§ **Task directions**
Go through the records and give each one again exactly.

§ **Supplied data**
With LAK on r²SCAN geometries, we obtain for an In atom (bonded to 5 O at 2.07 to 2.21 Å) in a-InGaZnO₄ obtained at a quenching rate of 3 K ps⁻¹ (sample 7, generated by quenching, no defect introduced) (remark: such values missed their lab check, which had only other elements; a learned potential made the glass) a ¹¹⁵In quadrupole coupling C_Q (eQV_zz/h) of 148 MHz.

With LAK on r²SCAN geometries, we obtain for an In atom (bonded to 5 O; to 4 O without the defect; 3.93 Å from the defect) at an O vacancy holding one H (charge -1; as H on metal; the missing O was bonded to 2 In and 1 Zn; nearest metals In at 1.9 Å, Zn at 2.1 Å, In at 2.2 Å, In at 3.2 Å and Zn at 3.6 Å) in In-Zn-O in the amorphous phase (In:Zn at. ratio 1:1) (remark: such values missed their lab check, which had only other elements; a learned potential made the glass; the structure isn't a minimum in HSE06; it may ionize in a larger cell; metals trap two of the electrons, and in HSE06 such forms are almost never as stable as charge +1) a ¹¹⁵In quadrupole coupling C_Q (eQV_zz/h) of -301 MHz.

With HSE06 on r²SCAN geometries, we obtain for an In atom (with a share of the trapped electrons; neighbours O at 2.16, 2.22, 2.31 and 2.41 Å; nearest metal In at 3.19 Å; 1.85 Å from the defect) at an O vacancy (charge 0; the missing O was bonded to 3 In; nearest metals In at 1.9 Å, In at 2.0 Å, In at 2.3 Å, In at 3.5 Å and In at 3.8 Å) in amorphous phase of In-Ga-Zn-O with 10:1:1 cation stoichiometry (remark: such values missed their lab check, which had only other elements; a learned potential made the glass; it may ionize in a larger cell; the sign means little, as η is near 1) a ¹¹⁵In quadrupole coupling C_Q (eQV_zz/h) of 112 MHz and an EFG asymmetry parameter η of 0.94.

With DFT (r2SCAN), we obtain for an In atom (bonded to 5 O; to 6 O without the defect; 2.42 Å from the defect) at an O vacancy (charge +2; the missing O was bonded to 1 In, 1 Ga and 2 Zn; nearest metals Zn at 2.4 Å, In at 2.4 Å, Zn at 2.6 Å, Ga at 2.8 Å and Ga at 3.6 Å) in amorphous phase of In-Ga-Zn-O with 1:1:2 cation stoichiometry (remark: such values missed their lab check, which had only other elements; a learned potential made the glass; includes a lasting rearrangement of the glass) a ¹¹⁵In quadrupole coupling C_Q (eQV_zz/h) of -339 MHz and an EFG asymmetry parameter η of 0.77.

Calculations on an In atom (with a share of the trapped electrons; neighbours O at 2.06, 2.20, 2.32, 2.38 and 2.46 Å; nearest metal In at 2.96 Å; 2.99 Å from the defect) at interstitial H (charge -1; as a hydroxyl; nearest metals In at 2.4 Å, In at 2.5 Å, Ga at 2.8 Å, In at 2.9 Å and In at 3.0 Å) in In-Ga-O in the amorphous phase (In:Ga at. ratio 1:1) with LAK on r²SCAN geometries (remark: such values missed their lab check, which had only other elements; a learned potential made the glass; it may ionize in a larger cell; metals trap two of the electrons, and in HSE06 such forms are almost never as stable as charge +1; includes a lasting rearrangement of the glass) yield a ¹¹⁵In quadrupole coupling C_Q (eQV_zz/h) of -360 MHz and an EFG asymmetry parameter η of 0.55.

With LAK on r²SCAN geometries, we obtain for an In atom (bonded to 5 O; 2.69 Å from the defect) at interstitial H (charge +1; as a hydroxyl; nearest metals Zn at 2.4 Å, In at 2.6 Å, In at 2.7 Å, Zn at 2.8 Å and Ga at 2.9 Å) in amorphous phase of In-Ga-Zn-O with 2:2:1 cation stoichiometry (remark: such values missed their lab check, which had only other elements; a learned potential made the glass) a ¹¹⁵In quadrupole coupling C_Q (eQV_zz/h) of -154 MHz.

With DFT (r2SCAN), we obtain for an In atom (bonded to 5 O; 2.74 Å from the defect) at interstitial H (charge -1; as a hydroxyl; nearest metals Ga at 2.3 Å, In at 2.4 Å, In at 2.6 Å, Zn at 2.7 Å and In at 2.7 Å) in amorphous phase of In-Ga-Zn-O with 4:1:1 cation stoichiometry (remark: such values missed their lab check, which had only other elements; a learned potential made the glass; metals trap two of the electrons, and in HSE06 such forms are almost never as stable as charge +1) a ¹¹⁵In quadrupole coupling C_Q (eQV_zz/h) of -202 MHz and an EFG asymmetry parameter η of 0.83.

With DFT (r2SCAN), we obtain for an In atom (bonded to 5 O at 2.12 to 2.23 Å) in amorphous In₂O₃ (sample 2, generated by quenching, no defect introduced) (remark: such values missed their lab check, which had only other elements; a learned potential made the glass; the sign means little, as η is near 1) a ¹¹⁵In quadrupole coupling C_Q (eQV_zz/h) of 142 MHz and an EFG asymmetry parameter η of 0.97.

§ **Written answer**
With LAK on r²SCAN geometries, we obtain for an In atom (bonded to 5 O at 2.07 to 2.21 Å) in a-InGaZnO₄ obtained at a quenching rate of 3 K ps⁻¹ (sample 7, generated by quenching, no defect introduced) (remark: such values missed their lab check, which had only other elements; a learned potential made the glass) a ¹¹⁵In quadrupole coupling C_Q (eQV_zz/h) of 148 MHz.

With LAK on r²SCAN geometries, we obtain for an In atom (bonded to 5 O; to 4 O without the defect; 3.93 Å from the defect) at an O vacancy holding one H (charge -1; as H on metal; the missing O was bonded to 2 In and 1 Zn; nearest metals In at 1.9 Å, Zn at 2.1 Å, In at 2.2 Å, In at 3.2 Å and Zn at 3.6 Å) in In-Zn-O in the amorphous phase (In:Zn at. ratio 1:1) (remark: such values missed their lab check, which had only other elements; a learned potential made the glass; the structure isn't a minimum in HSE06; it may ionize in a larger cell; metals trap two of the electrons, and in HSE06 such forms are almost never as stable as charge +1) a ¹¹⁵In quadrupole coupling C_Q (eQV_zz/h) of -301 MHz.

With HSE06 on r²SCAN geometries, we obtain for an In atom (with a share of the trapped electrons; neighbours O at 2.16, 2.22, 2.31 and 2.41 Å; nearest metal In at 3.19 Å; 1.85 Å from the defect) at an O vacancy (charge 0; the missing O was bonded to 3 In; nearest metals In at 1.9 Å, In at 2.0 Å, In at 2.3 Å, In at 3.5 Å and In at 3.8 Å) in amorphous phase of In-Ga-Zn-O with 10:1:1 cation stoichiometry (remark: such values missed their lab check, which had only other elements; a learned potential made the glass; it may ionize in a larger cell; the sign means little, as η is near 1) a ¹¹⁵In quadrupole coupling C_Q (eQV_zz/h) of 112 MHz and an EFG asymmetry parameter η of 0.94.

With DFT (r2SCAN), we obtain for an In atom (bonded to 5 O; to 6 O without the defect; 2.42 Å from the defect) at an O vacancy (charge +2; the missing O was bonded to 1 In, 1 Ga and 2 Zn; nearest metals Zn at 2.4 Å, In at 2.4 Å, Zn at 2.6 Å, Ga at 2.8 Å and Ga at 3.6 Å) in amorphous phase of In-Ga-Zn-O with 1:1:2 cation stoichiometry (remark: such values missed their lab check, which had only other elements; a learned potential made the glass; includes a lasting rearrangement of the glass) a ¹¹⁵In quadrupole coupling C_Q (eQV_zz/h) of -339 MHz and an EFG asymmetry parameter η of 0.77.

Calculations on an In atom (with a share of the trapped electrons; neighbours O at 2.06, 2.20, 2.32, 2.38 and 2.46 Å; nearest metal In at 2.96 Å; 2.99 Å from the defect) at interstitial H (charge -1; as a hydroxyl; nearest metals In at 2.4 Å, In at 2.5 Å, Ga at 2.8 Å, In at 2.9 Å and In at 3.0 Å) in In-Ga-O in the amorphous phase (In:Ga at. ratio 1:1) with LAK on r²SCAN geometries (remark: such values missed their lab check, which had only other elements; a learned potential made the glass; it may ionize in a larger cell; metals trap two of the electrons, and in HSE06 such forms are almost never as stable as charge +1; includes a lasting rearrangement of the glass) yield a ¹¹⁵In quadrupole coupling C_Q (eQV_zz/h) of -360 MHz and an EFG asymmetry parameter η of 0.55.

With LAK on r²SCAN geometries, we obtain for an In atom (bonded to 5 O; 2.69 Å from the defect) at interstitial H (charge +1; as a hydroxyl; nearest metals Zn at 2.4 Å, In at 2.6 Å, In at 2.7 Å, Zn at 2.8 Å and Ga at 2.9 Å) in amorphous phase of In-Ga-Zn-O with 2:2:1 cation stoichiometry (remark: such values missed their lab check, which had only other elements; a learned potential made the glass) a ¹¹⁵In quadrupole coupling C_Q (eQV_zz/h) of -154 MHz.

With DFT (r2SCAN), we obtain for an In atom (bonded to 5 O; 2.74 Å from the defect) at interstitial H (charge -1; as a hydroxyl; nearest metals Ga at 2.3 Å, In at 2.4 Å, In at 2.6 Å, Zn at 2.7 Å and In at 2.7 Å) in amorphous phase of In-Ga-Zn-O with 4:1:1 cation stoichiometry (remark: such values missed their lab check, which had only other elements; a learned potential made the glass; metals trap two of the electrons, and in HSE06 such forms are almost never as stable as charge +1) a ¹¹⁵In quadrupole coupling C_Q (eQV_zz/h) of -202 MHz and an EFG asymmetry parameter η of 0.83.

With DFT (r2SCAN), we obtain for an In atom (bonded to 5 O at 2.12 to 2.23 Å) in amorphous In₂O₃ (sample 2, generated by quenching, no defect introduced) (remark: such values missed their lab check, which had only other elements; a learned potential made the glass; the sign means little, as η is near 1) a ¹¹⁵In quadrupole coupling C_Q (eQV_zz/h) of 142 MHz and an EFG asymmetry parameter η of 0.97.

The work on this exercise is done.